What to work on: The response should be the lines of the data, starting at the first and ending at the one that contains "DFT results", copied without change.

Records from a data collection

--- START ---

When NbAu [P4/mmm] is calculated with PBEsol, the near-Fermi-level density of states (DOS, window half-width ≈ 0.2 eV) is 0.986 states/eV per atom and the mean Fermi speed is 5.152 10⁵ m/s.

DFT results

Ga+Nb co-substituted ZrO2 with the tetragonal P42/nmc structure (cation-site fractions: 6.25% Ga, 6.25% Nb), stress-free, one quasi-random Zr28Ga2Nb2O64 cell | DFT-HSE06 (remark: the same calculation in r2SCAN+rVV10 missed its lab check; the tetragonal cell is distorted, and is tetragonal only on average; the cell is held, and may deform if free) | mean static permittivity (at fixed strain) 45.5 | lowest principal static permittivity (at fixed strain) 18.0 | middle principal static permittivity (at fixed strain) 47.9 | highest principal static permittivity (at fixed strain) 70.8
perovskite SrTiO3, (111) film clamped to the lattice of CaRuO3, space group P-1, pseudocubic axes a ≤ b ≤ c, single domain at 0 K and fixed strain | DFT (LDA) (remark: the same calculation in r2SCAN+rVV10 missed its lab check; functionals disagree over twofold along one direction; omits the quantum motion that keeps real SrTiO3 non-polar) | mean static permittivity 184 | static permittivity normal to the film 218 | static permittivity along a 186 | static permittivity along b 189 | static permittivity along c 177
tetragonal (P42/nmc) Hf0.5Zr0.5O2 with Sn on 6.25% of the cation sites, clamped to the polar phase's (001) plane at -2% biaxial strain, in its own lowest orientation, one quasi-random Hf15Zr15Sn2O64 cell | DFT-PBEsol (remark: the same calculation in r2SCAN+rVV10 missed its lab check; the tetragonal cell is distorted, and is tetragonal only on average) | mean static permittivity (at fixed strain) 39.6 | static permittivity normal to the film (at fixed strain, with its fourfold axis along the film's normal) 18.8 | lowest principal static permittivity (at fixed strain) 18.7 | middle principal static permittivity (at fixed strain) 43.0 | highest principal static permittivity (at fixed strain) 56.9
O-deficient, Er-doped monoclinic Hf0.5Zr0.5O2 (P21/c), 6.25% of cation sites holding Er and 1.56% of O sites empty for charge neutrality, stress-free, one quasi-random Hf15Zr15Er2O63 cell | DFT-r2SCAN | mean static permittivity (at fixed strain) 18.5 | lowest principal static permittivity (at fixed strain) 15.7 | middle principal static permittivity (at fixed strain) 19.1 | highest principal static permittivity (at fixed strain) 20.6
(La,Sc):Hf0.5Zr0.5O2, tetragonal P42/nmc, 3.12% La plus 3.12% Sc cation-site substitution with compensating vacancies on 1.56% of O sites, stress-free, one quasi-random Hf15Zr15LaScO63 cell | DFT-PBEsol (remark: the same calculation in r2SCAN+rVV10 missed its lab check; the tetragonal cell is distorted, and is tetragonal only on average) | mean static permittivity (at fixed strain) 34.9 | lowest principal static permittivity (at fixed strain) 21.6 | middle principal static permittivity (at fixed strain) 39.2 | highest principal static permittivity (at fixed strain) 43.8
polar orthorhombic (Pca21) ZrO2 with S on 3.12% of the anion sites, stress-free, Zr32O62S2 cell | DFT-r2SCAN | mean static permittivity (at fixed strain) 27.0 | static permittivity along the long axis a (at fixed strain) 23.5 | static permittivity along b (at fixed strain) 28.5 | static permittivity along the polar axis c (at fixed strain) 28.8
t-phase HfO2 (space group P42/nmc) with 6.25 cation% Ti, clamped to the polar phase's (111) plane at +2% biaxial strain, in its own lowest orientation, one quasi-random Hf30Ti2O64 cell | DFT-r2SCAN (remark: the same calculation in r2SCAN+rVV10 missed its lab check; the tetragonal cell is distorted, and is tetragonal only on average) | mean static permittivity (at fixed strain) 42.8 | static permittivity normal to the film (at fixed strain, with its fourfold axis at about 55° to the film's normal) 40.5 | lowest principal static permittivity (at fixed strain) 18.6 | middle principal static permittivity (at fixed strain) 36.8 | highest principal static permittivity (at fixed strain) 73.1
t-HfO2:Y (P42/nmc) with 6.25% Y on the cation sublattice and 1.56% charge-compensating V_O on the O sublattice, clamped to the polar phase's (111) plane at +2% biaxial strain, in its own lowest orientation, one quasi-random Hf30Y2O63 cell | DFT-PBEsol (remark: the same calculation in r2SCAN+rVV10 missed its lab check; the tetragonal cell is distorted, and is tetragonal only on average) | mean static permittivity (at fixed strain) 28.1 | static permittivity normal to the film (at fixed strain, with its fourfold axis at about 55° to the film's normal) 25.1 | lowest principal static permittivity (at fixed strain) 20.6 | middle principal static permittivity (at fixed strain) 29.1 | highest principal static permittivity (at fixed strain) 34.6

--- END ---

Your response:
When NbAu [P4/mmm] is calculated with PBEsol, the near-Fermi-level density of states (DOS, window half-width ≈ 0.2 eV) is 0.986 states/eV per atom and the mean Fermi speed is 5.152 10⁵ m/s.

DFT results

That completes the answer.